The reply must return each line of the data exactly.

Record extracts: Begin

Formula & Symmetry & Functional & Result \\
\hline
ZrSc₂Se & R3̄m & ML-r2SCAN+rVV10 & shear modulus 37.6 GPa \\
Pd₂Mn & I4/mmm & ML-DFT (PBEsol) & shear modulus 69 GPa \\
Ir₂CaAs₂ (0 0 1) & I4/mmm & ML-r2SCAN meta-GGA & surface energy 0.55 J/m2 \\
Ti₇B₁₀C₂ (1 0 0) & Immm & ML-r2SCAN meta-GGA & work function 4.37 eV \\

## HfZrZn2In (Amm2), Zn migration by the interstitial mechanism, path: the easiest
ML-r2SCAN on a learned potential's paths results
activation energy for migration: 0.25 eV

## Ba3In2Sb4 (Pnnm), interstitial H
an ML model of the study of a defect (r2SCAN+rVV10, against HSE06's band edges) results
remark: further charges may be stable
defect formation energy E_f (E_F at midgap, most favorable chemical potentials): 1.17 eV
| Compound | Symmetry | Functional | Direct absorption onset at α = 1 μm⁻¹ [eV] |
|---|---|---|---|
| AlPaO4 | P4/nbm | ML-r2SCAN+U shifted to the HSE06 gap | 4.59 |
| RbCa2(SeO3)2(OH) | P-1 | ML-r2SCAN shifted to the HSE06 gap | 6.06 |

PdCd8Al8Mg7Y8 [#8]
functional: ML-DFT (r2SCAN)
universal anisotropy index: 0.45

Sn2Y4K2S11 [#130]
functional: ML-r2SCAN+rVV10
universal anisotropy index: 0.35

{"formula": "tetragonal La2O2Te(103)/cubic CoSi(110) interface", "xc": "ML-r2SCAN+rVV10", "remark": "this method failed a lab check", "work of interfacial separation [J m⁻²]": 1.24}
{"formula": "Sr2O2Br3", "sg": "C2/m", "xc": "ML-r2SCAN+rVV10", "electron band mass [mₑ]": 28}
{"formula": "amorphous Al0.62B0.21La0.17O0.782N0.479", "xc": "ML-r2SCAN+rVV10", "remark": "a learned potential made the glass", "density [g cm⁻³]": 3.74}
{"formula": "zinc gallium germanide Zn2Ga3Ge5", "sg": "P-42m", "xc": "ML-DFT (r2SCAN)", "plasma frequency [eV]": 4.71}
{"formula": "Cd2SeS", "sg": "I-42d", "case": "at 300 K", "xc": "ML-DFT (r2SCAN)", "phonon thermal conductivity of the isotopically pure crystal [W m-1 K-1]": 7.3}
{"formula": "Ti0.6Sc0.4O1.31P0.33 in contact with 1L-WS2", "xc": "ML-r2SCAN with hybrid band edges", "remark": "a learned potential made the glass; this method failed a lab check", "conduction band offset (barrier for electrons) [eV]": 1.04}
{"formula": "Sn-Al-Y compound SnAl2Y2", "sg": "I4/mmm", "case": "(118) slab", "xc": "ML-DFT (PBEsol)", "work function φ [eV]": 3.69}
{"formula": "YGePbS6", "sg": "P2_1/c", "xc": "ML-r2SCAN+D4", "estimated E_gap [eV]": 1.29}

Record extracts: End

• The answer:
Formula & Symmetry & Functional & Result \\
\hline
ZrSc₂Se & R3̄m & ML-r2SCAN+rVV10 & shear modulus 37.6 GPa \\
Pd₂Mn & I4/mmm & ML-DFT (PBEsol) & shear modulus 69 GPa \\
Ir₂CaAs₂ (0 0 1) & I4/mmm & ML-r2SCAN meta-GGA & surface energy 0.55 J/m2 \\
Ti₇B₁₀C₂ (1 0 0) & Immm & ML-r2SCAN meta-GGA & work function 4.37 eV \\

## HfZrZn2In (Amm2), Zn migration by the interstitial mechanism, path: the easiest
ML-r2SCAN on a learned potential's paths results
activation energy for migration: 0.25 eV

## Ba3In2Sb4 (Pnnm), interstitial H
an ML model of the study of a defect (r2SCAN+rVV10, against HSE06's band edges) results
remark: further charges may be stable
defect formation energy E_f (E_F at midgap, most favorable chemical potentials): 1.17 eV
| Compound | Symmetry | Functional | Direct absorption onset at α = 1 μm⁻¹ [eV] |
|---|---|---|---|
| AlPaO4 | P4/nbm | ML-r2SCAN+U shifted to the HSE06 gap | 4.59 |
| RbCa2(SeO3)2(OH) | P-1 | ML-r2SCAN shifted to the HSE06 gap | 6.06 |

PdCd8Al8Mg7Y8 [#8]
functional: ML-DFT (r2SCAN)
universal anisotropy index: 0.45

Sn2Y4K2S11 [#130]
functional: ML-r2SCAN+rVV10
universal anisotropy index: 0.35

{"formula": "tetragonal La2O2Te(103)/cubic CoSi(110) interface", "xc": "ML-r2SCAN+rVV10", "remark": "this method failed a lab check", "work of interfacial separation [J m⁻²]": 1.24}
{"formula": "Sr2O2Br3", "sg": "C2/m", "xc": "ML-r2SCAN+rVV10", "electron band mass [mₑ]": 28}
{"formula": "amorphous Al0.62B0.21La0.17O0.782N0.479", "xc": "ML-r2SCAN+rVV10", "remark": "a learned potential made the glass", "density [g cm⁻³]": 3.74}
{"formula": "zinc gallium germanide Zn2Ga3Ge5", "sg": "P-42m", "xc": "ML-DFT (r2SCAN)", "plasma frequency [eV]": 4.71}
{"formula": "Cd2SeS", "sg": "I-42d", "case": "at 300 K", "xc": "ML-DFT (r2SCAN)", "phonon thermal conductivity of the isotopically pure crystal [W m-1 K-1]": 7.3}
{"formula": "Ti0.6Sc0.4O1.31P0.33 in contact with 1L-WS2", "xc": "ML-r2SCAN with hybrid band edges", "remark": "a learned potential made the glass; this method failed a lab check", "conduction band offset (barrier for electrons) [eV]": 1.04}
{"formula": "Sn-Al-Y compound SnAl2Y2", "sg": "I4/mmm", "case": "(118) slab", "xc": "ML-DFT (PBEsol)", "work function φ [eV]": 3.69}
{"formula": "YGePbS6", "sg": "P2_1/c", "xc": "ML-r2SCAN+D4", "estimated E_gap [eV]": 1.29}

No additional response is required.